▸ EXERCISE DIRECTIONS
Each line of the listing below, from the very first to the one that contains "At the DFT (r2SCAN) level, Cu", is to be retyped exactly as it stands.

▸ DATA PROVIDED

- Opening Delimiter -

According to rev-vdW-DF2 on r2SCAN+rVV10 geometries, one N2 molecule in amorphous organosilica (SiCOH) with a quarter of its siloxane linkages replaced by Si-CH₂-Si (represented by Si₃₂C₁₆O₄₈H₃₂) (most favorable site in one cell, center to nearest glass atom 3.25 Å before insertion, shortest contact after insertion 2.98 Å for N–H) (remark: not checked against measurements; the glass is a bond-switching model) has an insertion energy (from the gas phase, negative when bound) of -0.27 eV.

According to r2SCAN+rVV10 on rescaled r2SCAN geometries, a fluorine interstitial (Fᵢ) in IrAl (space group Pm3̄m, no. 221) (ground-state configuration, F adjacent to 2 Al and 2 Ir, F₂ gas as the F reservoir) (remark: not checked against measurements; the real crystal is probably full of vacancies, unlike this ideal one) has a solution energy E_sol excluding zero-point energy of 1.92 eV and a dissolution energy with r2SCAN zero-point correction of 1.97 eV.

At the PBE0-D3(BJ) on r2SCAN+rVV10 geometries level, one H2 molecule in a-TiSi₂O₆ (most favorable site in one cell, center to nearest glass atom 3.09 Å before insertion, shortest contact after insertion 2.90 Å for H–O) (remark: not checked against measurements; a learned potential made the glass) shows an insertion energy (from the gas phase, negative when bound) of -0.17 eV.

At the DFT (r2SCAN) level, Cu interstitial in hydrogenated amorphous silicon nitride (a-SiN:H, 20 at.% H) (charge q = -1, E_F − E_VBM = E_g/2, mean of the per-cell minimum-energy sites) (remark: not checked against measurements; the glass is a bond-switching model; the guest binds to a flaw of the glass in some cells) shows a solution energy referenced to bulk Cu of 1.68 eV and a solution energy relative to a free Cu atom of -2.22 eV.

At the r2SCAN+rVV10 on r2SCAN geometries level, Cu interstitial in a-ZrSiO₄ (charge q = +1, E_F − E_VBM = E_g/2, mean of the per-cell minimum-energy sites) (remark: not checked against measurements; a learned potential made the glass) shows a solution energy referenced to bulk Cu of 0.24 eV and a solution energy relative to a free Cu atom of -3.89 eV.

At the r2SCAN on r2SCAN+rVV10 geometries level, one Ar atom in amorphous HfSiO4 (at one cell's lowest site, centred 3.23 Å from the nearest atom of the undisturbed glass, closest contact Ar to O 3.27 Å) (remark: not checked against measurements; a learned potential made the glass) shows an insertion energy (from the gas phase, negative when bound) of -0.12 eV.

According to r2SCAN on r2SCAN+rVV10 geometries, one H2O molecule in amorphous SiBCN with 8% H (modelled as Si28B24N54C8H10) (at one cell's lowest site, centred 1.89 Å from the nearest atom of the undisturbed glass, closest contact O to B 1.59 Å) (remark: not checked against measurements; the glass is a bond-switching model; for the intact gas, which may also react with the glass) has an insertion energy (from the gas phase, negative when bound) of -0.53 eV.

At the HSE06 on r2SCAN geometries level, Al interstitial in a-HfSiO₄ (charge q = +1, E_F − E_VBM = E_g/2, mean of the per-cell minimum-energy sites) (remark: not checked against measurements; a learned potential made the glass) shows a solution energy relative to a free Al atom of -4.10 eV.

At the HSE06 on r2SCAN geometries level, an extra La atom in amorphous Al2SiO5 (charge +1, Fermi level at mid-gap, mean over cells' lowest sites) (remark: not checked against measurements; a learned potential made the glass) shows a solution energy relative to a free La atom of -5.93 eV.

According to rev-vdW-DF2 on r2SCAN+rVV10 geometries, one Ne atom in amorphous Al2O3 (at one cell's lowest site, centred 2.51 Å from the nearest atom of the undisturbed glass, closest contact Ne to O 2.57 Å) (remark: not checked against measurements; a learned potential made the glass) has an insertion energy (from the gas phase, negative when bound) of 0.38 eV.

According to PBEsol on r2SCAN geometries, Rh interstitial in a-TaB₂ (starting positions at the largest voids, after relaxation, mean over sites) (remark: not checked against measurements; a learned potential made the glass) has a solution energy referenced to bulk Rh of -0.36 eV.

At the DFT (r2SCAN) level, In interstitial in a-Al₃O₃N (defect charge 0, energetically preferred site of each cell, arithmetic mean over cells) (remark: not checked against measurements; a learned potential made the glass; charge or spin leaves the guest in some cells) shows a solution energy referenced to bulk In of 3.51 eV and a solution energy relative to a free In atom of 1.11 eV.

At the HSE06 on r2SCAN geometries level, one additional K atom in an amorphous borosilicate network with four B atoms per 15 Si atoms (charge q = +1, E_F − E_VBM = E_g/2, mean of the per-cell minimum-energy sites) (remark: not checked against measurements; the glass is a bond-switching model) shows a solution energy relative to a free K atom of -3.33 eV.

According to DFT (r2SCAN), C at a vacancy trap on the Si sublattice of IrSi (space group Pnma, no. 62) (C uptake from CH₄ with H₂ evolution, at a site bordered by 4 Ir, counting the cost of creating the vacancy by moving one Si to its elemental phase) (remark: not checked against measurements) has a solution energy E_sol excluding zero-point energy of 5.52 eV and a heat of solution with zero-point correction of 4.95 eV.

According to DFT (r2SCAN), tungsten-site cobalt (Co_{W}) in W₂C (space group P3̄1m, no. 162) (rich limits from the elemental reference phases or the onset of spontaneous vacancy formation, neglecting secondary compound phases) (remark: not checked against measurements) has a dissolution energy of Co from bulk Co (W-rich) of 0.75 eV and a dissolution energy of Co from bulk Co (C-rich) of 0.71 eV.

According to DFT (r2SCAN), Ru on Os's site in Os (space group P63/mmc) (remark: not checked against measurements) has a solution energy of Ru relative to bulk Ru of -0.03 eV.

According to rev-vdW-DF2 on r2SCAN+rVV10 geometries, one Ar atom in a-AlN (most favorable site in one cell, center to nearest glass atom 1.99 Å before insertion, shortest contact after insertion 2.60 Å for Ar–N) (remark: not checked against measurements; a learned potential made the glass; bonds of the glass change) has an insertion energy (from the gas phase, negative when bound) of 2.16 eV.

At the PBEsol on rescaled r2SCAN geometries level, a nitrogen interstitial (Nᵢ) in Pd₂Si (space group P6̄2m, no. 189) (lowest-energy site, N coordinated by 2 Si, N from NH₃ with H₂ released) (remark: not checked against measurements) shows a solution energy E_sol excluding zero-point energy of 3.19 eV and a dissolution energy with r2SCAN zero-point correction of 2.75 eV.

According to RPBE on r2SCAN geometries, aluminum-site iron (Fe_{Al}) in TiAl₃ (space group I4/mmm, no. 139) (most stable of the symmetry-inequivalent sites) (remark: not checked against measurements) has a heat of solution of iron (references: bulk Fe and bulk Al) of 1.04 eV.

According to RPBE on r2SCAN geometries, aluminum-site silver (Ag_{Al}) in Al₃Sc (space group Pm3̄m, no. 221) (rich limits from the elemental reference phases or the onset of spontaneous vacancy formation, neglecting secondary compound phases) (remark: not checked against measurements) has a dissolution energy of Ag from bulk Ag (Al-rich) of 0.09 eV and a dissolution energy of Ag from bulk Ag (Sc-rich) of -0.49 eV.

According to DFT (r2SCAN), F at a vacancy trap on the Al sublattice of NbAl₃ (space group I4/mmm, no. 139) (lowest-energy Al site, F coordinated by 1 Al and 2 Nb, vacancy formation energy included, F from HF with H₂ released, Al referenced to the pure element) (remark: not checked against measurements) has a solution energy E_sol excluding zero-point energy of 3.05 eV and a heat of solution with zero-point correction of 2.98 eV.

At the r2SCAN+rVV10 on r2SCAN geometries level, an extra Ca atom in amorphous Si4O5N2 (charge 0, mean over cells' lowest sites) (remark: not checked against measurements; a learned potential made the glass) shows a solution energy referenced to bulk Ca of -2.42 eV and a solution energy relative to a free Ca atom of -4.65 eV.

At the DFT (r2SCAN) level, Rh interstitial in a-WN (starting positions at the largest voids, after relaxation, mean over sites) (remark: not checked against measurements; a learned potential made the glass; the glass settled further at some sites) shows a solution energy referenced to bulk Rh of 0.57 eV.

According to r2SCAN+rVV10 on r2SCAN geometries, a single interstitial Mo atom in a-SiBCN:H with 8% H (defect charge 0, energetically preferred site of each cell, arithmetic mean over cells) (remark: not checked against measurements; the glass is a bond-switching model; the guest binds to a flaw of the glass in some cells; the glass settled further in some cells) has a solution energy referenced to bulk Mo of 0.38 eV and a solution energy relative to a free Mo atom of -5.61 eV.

- Closing Delimiter -

▸ RESPONSE TO THE EXERCISE
According to rev-vdW-DF2 on r2SCAN+rVV10 geometries, one N2 molecule in amorphous organosilica (SiCOH) with a quarter of its siloxane linkages replaced by Si-CH₂-Si (represented by Si₃₂C₁₆O₄₈H₃₂) (most favorable site in one cell, center to nearest glass atom 3.25 Å before insertion, shortest contact after insertion 2.98 Å for N–H) (remark: not checked against measurements; the glass is a bond-switching model) has an insertion energy (from the gas phase, negative when bound) of -0.27 eV.

According to r2SCAN+rVV10 on rescaled r2SCAN geometries, a fluorine interstitial (Fᵢ) in IrAl (space group Pm3̄m, no. 221) (ground-state configuration, F adjacent to 2 Al and 2 Ir, F₂ gas as the F reservoir) (remark: not checked against measurements; the real crystal is probably full of vacancies, unlike this ideal one) has a solution energy E_sol excluding zero-point energy of 1.92 eV and a dissolution energy with r2SCAN zero-point correction of 1.97 eV.

At the PBE0-D3(BJ) on r2SCAN+rVV10 geometries level, one H2 molecule in a-TiSi₂O₆ (most favorable site in one cell, center to nearest glass atom 3.09 Å before insertion, shortest contact after insertion 2.90 Å for H–O) (remark: not checked against measurements; a learned potential made the glass) shows an insertion energy (from the gas phase, negative when bound) of -0.17 eV.

At the DFT (r2SCAN) level, Cu interstitial in hydrogenated amorphous silicon nitride (a-SiN:H, 20 at.% H) (charge q = -1, E_F − E_VBM = E_g/2, mean of the per-cell minimum-energy sites) (remark: not checked against measurements; the glass is a bond-switching model; the guest binds to a flaw of the glass in some cells) shows a solution energy referenced to bulk Cu of 1.68 eV and a solution energy relative to a free Cu atom of -2.22 eV.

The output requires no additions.